• **Task**
Through the line that contains "r2SCAN on HSE06", return the data below exactly, starting at its first line; leave the rest out.

• **Information shown**
Computed values

r2SCAN on HSE06 geometries predicts that the (Zn_Ga + Zn_Ga) complex in InGaZnO4 (P2/m) (Ga and Zn ordered in rows, charge 0, spin 1, about C2h symmetry, nucleus: Zn with 4 O at 1.93 to 2.01 Å, part of the defect, 2.01 Å from the atom with the most spin, mean of 2 alike) (remark: the sign means little, as η is near 1) has an eQV_zz/h (⁶⁷Zn) of 13.7 MHz.
DD-PBE0 on HSE06 geometries predicts that the (V_Zn + H_i) complex in ZnO (charge 0, spin 1/2, about C1 symmetry, nucleus: Zn with 4 O at 1.93 to 2.01 Å, 2.01 Å from the atom with the most spin) has an eQV_zz/h (⁶⁷Zn) of 17.4 MHz and an integrated spin magnetization in the atom's Voronoi volume of 0.009 electrons.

• **Task solution**
Computed values

r2SCAN on HSE06 geometries predicts that the (Zn_Ga + Zn_Ga) complex in InGaZnO4 (P2/m) (Ga and Zn ordered in rows, charge 0, spin 1, about C2h symmetry, nucleus: Zn with 4 O at 1.93 to 2.01 Å, part of the defect, 2.01 Å from the atom with the most spin, mean of 2 alike) (remark: the sign means little, as η is near 1) has an eQV_zz/h (⁶⁷Zn) of 13.7 MHz.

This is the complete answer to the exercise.